Give the number of lines in the entries below that contain "Fermi". Write nothing besides it.

== Segment start ==

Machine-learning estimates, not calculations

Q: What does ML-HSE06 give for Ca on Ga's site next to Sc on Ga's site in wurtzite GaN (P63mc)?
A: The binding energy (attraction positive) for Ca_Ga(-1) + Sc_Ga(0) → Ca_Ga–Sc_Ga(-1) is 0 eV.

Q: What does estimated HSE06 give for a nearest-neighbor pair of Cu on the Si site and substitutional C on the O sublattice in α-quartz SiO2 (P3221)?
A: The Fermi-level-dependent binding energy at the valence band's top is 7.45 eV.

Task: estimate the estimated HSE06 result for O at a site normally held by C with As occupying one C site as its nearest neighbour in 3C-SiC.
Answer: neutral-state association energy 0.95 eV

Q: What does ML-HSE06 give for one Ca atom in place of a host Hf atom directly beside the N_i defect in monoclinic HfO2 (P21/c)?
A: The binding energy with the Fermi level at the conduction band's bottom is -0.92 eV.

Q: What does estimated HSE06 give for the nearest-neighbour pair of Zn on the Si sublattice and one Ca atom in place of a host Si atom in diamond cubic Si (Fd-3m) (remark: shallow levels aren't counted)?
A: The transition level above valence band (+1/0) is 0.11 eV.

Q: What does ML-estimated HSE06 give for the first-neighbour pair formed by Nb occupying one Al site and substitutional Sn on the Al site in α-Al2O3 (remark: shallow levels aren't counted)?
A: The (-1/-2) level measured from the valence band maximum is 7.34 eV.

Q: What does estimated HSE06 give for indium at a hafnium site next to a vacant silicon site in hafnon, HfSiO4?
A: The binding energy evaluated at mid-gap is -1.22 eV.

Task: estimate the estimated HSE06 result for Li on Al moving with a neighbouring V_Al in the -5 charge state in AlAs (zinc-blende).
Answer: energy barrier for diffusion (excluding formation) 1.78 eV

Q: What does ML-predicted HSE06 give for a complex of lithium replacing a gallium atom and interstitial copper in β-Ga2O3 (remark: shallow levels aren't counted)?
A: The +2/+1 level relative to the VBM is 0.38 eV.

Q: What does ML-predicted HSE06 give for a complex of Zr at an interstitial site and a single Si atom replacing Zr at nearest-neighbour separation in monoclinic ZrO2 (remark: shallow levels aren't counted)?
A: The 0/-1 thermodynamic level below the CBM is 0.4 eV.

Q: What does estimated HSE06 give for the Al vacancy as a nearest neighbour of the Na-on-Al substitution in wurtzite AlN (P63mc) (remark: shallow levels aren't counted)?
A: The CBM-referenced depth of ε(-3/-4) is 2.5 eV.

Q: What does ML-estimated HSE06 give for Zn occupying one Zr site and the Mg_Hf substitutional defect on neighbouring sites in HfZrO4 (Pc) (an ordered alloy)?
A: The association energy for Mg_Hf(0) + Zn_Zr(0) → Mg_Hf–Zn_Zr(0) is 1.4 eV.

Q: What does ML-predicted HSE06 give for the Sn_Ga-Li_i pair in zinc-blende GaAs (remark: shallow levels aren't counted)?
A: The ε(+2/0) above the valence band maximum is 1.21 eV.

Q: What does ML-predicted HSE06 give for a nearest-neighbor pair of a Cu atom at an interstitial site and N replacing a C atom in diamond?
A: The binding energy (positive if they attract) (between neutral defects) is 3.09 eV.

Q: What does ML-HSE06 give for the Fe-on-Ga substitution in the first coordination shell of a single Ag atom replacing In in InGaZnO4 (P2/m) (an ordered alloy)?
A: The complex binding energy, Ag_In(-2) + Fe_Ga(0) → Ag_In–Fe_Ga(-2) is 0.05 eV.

== Segment end ==
== Segment start ==

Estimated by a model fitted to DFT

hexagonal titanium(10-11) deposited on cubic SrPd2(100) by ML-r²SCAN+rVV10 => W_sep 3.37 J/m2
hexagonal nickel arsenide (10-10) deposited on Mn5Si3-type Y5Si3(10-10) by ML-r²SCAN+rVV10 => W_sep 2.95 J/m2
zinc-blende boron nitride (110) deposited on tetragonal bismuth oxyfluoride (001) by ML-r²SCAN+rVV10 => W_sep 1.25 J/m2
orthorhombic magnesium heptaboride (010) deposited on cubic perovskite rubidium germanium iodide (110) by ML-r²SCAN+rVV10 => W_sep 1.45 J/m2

== Segment end ==

[YOUR SOLUTION]: 2